## Task statement
From the listing below, output only the lines starting at the line that has "Answer: plasma frequency 3.70" and ending at the line that has "Task: estimate the r²SCAN result for Ga2Si2Sr3", exactly as they appear, ends included.
*** Opening of Information ***
First-principles data

According to DFT-PBEsol, orthorhombic MgPt4Ni2Pd2 (Imm2) has a mean Ni–neighbor distance (12 nearest neighbors) of 2.691 Å.
According to DFT-r2SCAN, a (10-10) film of Rh2In2Sn (about 8 Å thick (on the ordered crystal's own axes), with Al for the outermost In) has a work function of 4.56 eV.
At the EAM (force field) level, Ni6Co4CuAl (Imm2) shows a bulk modulus B of 155 GPa.
At the HSE06+D3 level, a two-dimensional crystal of monoclinic ordered Hf0.5Zr0.5S2 (C2/c) (1 layer thick) shows a calculated band-gap energy of 2.03 eV.
At the DFT-r2SCAN level, substitutional chlorine on the oxygen site (Cl_O) (site 4 of 4) in monoclinic Ba2ZnSi2O7 (C2/c) (site fraction 1/14) shows a calculated largest E_g near the Fermi energy of 3.084 eV and a calculated electronic gap between occupied and empty levels of 0.523 eV.
According to DFT-HSE06, the (101) face of tetragonal La2Ta2O5Se2 (I4/mmm) (4.0 Å thin film) has a work function of 2.79 eV.
According to DFT-r2SCAN, the (0001) face of trigonal RhCu2 (P-3m1) (12.5 Å thin film) has a work function of 5.00 eV.
According to DFT-PBEsol, Al substituting for Ga in Ti4GaN2 (Cmcm) (1 in 6) has an energy of substitution of 0.65 eV.
At the r²SCAN+rVV10 level, the (110) face of orthorhombic Ti2Ni3Si4 (Cmce) (7.0 Å thin film) shows a γ_surf of 2.20 J m-2.
At the r²SCAN+D3(BJ) level, a neutral sulfur vacancy (V_S) (site 6 of 10) in trigonal Hf2ZrNb2S10 (P3m1) (simulation box of 45 atoms) shows an average outward relaxation of the first-neighbor shell around the defect of 0.242 Å and a largest host-atom relaxation distance of 0.264 Å.
According to DFT-HSE06, a neutral Cd vacancy (site 4 of 4) in MgCd2ZnO4 (Cm) (32-atom cell) (remark: doubtful) has a calculated largest E_g near the Fermi energy of 0.681 eV.
According to DFT-HSE06, orthorhombic HfTa2SiGe (Pmc21) has a near-Fermi-level density of states (DOS, window half-width ≈ 0.4 eV) of 0.226 states/eV per atom and an energy relative to the composition-weighted average of HfTa2Si2 and HfTa2Ge2 in their P4/mbm forms of 1.370 meV atom⁻¹.
At the DFT-HSE06 level, a neutral Ge vacancy in Fe6BGe2 (P-62m) (27-atom cell, from the pure elements) (remark: doubtful: it includes the strain energy of another functional's geometry) shows an E_f of 0.23 eV.
According to DFT-HSE06, substitutional arsenic on the titanium site (As_Ti) (site 2 of 2) in D024 TiPd3 (P63/mmc) (with 25% arsenic) has a near-Fermi-level density of states (DOS, window half-width ≈ 0.4 eV) of 0.342 states/eV per atom.
At the DFT-r2SCAN level, Sr2Y2Au2SeS5 (Pm) shows a V/N of 24.2 Å3/atom.
According to r²SCAN+rVV10, rhombohedral ordered W0.125Mo0.875 (R-3m) has a near-Fermi-level density of states (DOS, window half-width ≈ 0.4 eV) of 0.603 states/eV per atom.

Calculated properties

Task: estimate the r²SCAN result for GdCdSn2 (P4/mmm).
Answer: electrons per atom (filled shells, Sn 5s) 1.5, band centre from the Fermi level (filled shells, Sn 5s) -7.37 eV, electrons per atom (filled shells, Sn 5p) 2.8 and band centre from the Fermi level (filled shells, Sn 5p) -2.87 eV

Task: estimate the r²SCAN result for Al4Ba2GeZn3 (P-4m2, No. 115).
Answer: plasma frequency 3.70 eV, rms Fermi velocity 6.15 ×10⁵ m/s, resistivity times mean free path 24.1 ×10⁻¹⁶ Ω m², lowest plasma frequency 2.50 eV, highest plasma frequency 4.17 eV and resistivity times mean free path along best axis 19.6 ×10⁻¹⁶ Ω m²

Task: estimate the r²SCAN result for Ag2Ga13 (R-3m, No. 166).
Answer: states at the Fermi level 0.31 per eV per atom

Task: estimate the r²SCAN result for Co3SiY2 (P6_3/mmc, No. 194).
Answer: reflectance (450 nm) 54 %, reflectance (550 nm) 57 %, reflectance (633 nm) 59 % and reflectance (650 nm) 59 %

Q: What does r²SCAN give for Ta3Cr2Ru (P4/mmm)?
A: The elastic constant (C11) is 418 GPa, the elastic constant (C12) is 156 GPa, the elastic constant (C13) is 141 GPa, the elastic constant (C33) is 434 GPa, the elastic constant (C44) is 70.9 GPa and the elastic constant (C66) is 82.9 GPa.

Task: estimate the r²SCAN result for Ti3Nb2In (P4/mmm).
Answer: plasma frequency 3.38 eV, rms Fermi velocity 3.48 ×10⁵ m/s, resistivity times mean free path 16.0 ×10⁻¹⁶ Ω m², lowest plasma frequency 1.84 eV, highest plasma frequency 3.93 eV and resistivity times mean free path along best axis 12.1 ×10⁻¹⁶ Ω m²

Task: estimate the r²SCAN result for Ga2Si2Sr3 (Immm, No. 71).
Answer: plasma frequency 2.48 eV, rms Fermi velocity 4.77 ×10⁵ m/s, resistivity times mean free path 40.0 ×10⁻¹⁶ Ω m², lowest plasma frequency 1.00 eV, highest plasma frequency 3.22 eV and resistivity times mean free path along best axis 23.2 ×10⁻¹⁶ Ω m²

Task: estimate the r²SCAN result for AsNi3S (Pmc2_1, No. 26).
Answer: colour CIELAB (L*) 79, colour CIELAB (a*) -1, colour CIELAB (b*) 8 and colour CIELAB (C*) 8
*** Close of Information ***
## Exercise answer
Answer: plasma frequency 3.70 eV, rms Fermi velocity 6.15 ×10⁵ m/s, resistivity times mean free path 24.1 ×10⁻¹⁶ Ω m², lowest plasma frequency 2.50 eV, highest plasma frequency 4.17 eV and resistivity times mean free path along best axis 19.6 ×10⁻¹⁶ Ω m²

Task: estimate the r²SCAN result for Ag2Ga13 (R-3m, No. 166).
Answer: states at the Fermi level 0.31 per eV per atom

Task: estimate the r²SCAN result for Co3SiY2 (P6_3/mmc, No. 194).
Answer: reflectance (450 nm) 54 %, reflectance (550 nm) 57 %, reflectance (633 nm) 59 % and reflectance (650 nm) 59 %

Q: What does r²SCAN give for Ta3Cr2Ru (P4/mmm)?
A: The elastic constant (C11) is 418 GPa, the elastic constant (C12) is 156 GPa, the elastic constant (C13) is 141 GPa, the elastic constant (C33) is 434 GPa, the elastic constant (C44) is 70.9 GPa and the elastic constant (C66) is 82.9 GPa.

Task: estimate the r²SCAN result for Ti3Nb2In (P4/mmm).
Answer: plasma frequency 3.38 eV, rms Fermi velocity 3.48 ×10⁵ m/s, resistivity times mean free path 16.0 ×10⁻¹⁶ Ω m², lowest plasma frequency 1.84 eV, highest plasma frequency 3.93 eV and resistivity times mean free path along best axis 12.1 ×10⁻¹⁶ Ω m²

Task: estimate the r²SCAN result for Ga2Si2Sr3 (Immm, No. 71).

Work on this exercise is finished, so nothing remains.